◆ Work order ◆
Print the records exactly. Miss nothing.

◆ Recorded data ◆
# Estimates from a network trained on simulations for real and hypothetical materials

Within ML-HSE, Zr₂FeNiSb₂ (zirconium iron nickel antimonide) in R3m, #160 is found to have a high-frequency dielectric constant ε∞ of 17.5.

the crystalline SbW–amorphous HfSiO₄ interface was studied in ML-r²SCAN (remark: a learned potential made the glass), where its unrelaxed work of separation equals 0.23 J m⁻².

YNi₂Si₂ (yttrium nickel silicide) in Pc, #7 was studied in ML-r²SCAN, where its plasma energy ħω_p (r2SCAN) equals 4.42 eV.

Within ML-r²SCAN+rVV10 with HSE06 band edges, ML PtS₂ in contact with Al(100) (remark: this method failed a lab check) is found to have an n-type Schottky barrier height of 1.09 eV.

The (111̄) face of La₂Ir₂Ga intermetallic in C2/c, #15 was studied in an ML model of the study of adsorption in HSE06+D4 (starting from r²SCAN's structures), where its H adsorption energy (HSE06+D4) equals -0.90 eV.

Within ML-r²SCAN+rVV10, yellow TlI(001) on a cubic GaP(110) substrate (remark: this method failed a lab check) is found to have an ideal work of separation of 0.47 J m⁻².

Within ML-r²SCAN, Hf₁₀Nb₆C₁₅ (hafnium niobium carbide) in Im3̄m, #229 is found to have an electrical resistivity at 300 K of 36.6 micro-ohm cm.

Within ML-r²SCAN, FeNi3 on BP(001) is found to have an interfacial energy of 1.70 J m⁻².

The (010) face of Zr₄NiRu₃ intermetallic in Pmmm, #47 was studied in ML-r²SCAN, where its E_vac − EF equals 4.11 eV.

body-centered cubic Mo(110) on a tetragonal MoSi₂(001) substrate was studied in ML-r²SCAN+rVV10 (remark: this method failed a lab check), where its ideal work of separation equals 4.82 J m⁻².

SrCaS₂ (strontium calcium sulfide) in P4/mmm, #123 was studied in ML-r²SCAN, where its electronic part of the relative permittivity at the r²SCAN level equals 4.45.

Ag₂Au₃Zn₈ intermetallic in Ia3̄d, #230 was studied in ML-r²SCAN, where its plasma frequency equals 6.00 eV.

◆ Written response ◆
# Estimates from a network trained on simulations for real and hypothetical materials

Within ML-HSE, Zr₂FeNiSb₂ (zirconium iron nickel antimonide) in R3m, #160 is found to have a high-frequency dielectric constant ε∞ of 17.5.

the crystalline SbW–amorphous HfSiO₄ interface was studied in ML-r²SCAN (remark: a learned potential made the glass), where its unrelaxed work of separation equals 0.23 J m⁻².

YNi₂Si₂ (yttrium nickel silicide) in Pc, #7 was studied in ML-r²SCAN, where its plasma energy ħω_p (r2SCAN) equals 4.42 eV.

Within ML-r²SCAN+rVV10 with HSE06 band edges, ML PtS₂ in contact with Al(100) (remark: this method failed a lab check) is found to have an n-type Schottky barrier height of 1.09 eV.

The (111̄) face of La₂Ir₂Ga intermetallic in C2/c, #15 was studied in an ML model of the study of adsorption in HSE06+D4 (starting from r²SCAN's structures), where its H adsorption energy (HSE06+D4) equals -0.90 eV.

Within ML-r²SCAN+rVV10, yellow TlI(001) on a cubic GaP(110) substrate (remark: this method failed a lab check) is found to have an ideal work of separation of 0.47 J m⁻².

Within ML-r²SCAN, Hf₁₀Nb₆C₁₅ (hafnium niobium carbide) in Im3̄m, #229 is found to have an electrical resistivity at 300 K of 36.6 micro-ohm cm.

Within ML-r²SCAN, FeNi3 on BP(001) is found to have an interfacial energy of 1.70 J m⁻².

The (010) face of Zr₄NiRu₃ intermetallic in Pmmm, #47 was studied in ML-r²SCAN, where its E_vac − EF equals 4.11 eV.

body-centered cubic Mo(110) on a tetragonal MoSi₂(001) substrate was studied in ML-r²SCAN+rVV10 (remark: this method failed a lab check), where its ideal work of separation equals 4.82 J m⁻².

SrCaS₂ (strontium calcium sulfide) in P4/mmm, #123 was studied in ML-r²SCAN, where its electronic part of the relative permittivity at the r²SCAN level equals 4.45.

Ag₂Au₃Zn₈ intermetallic in Ia3̄d, #230 was studied in ML-r²SCAN, where its plasma frequency equals 6.00 eV.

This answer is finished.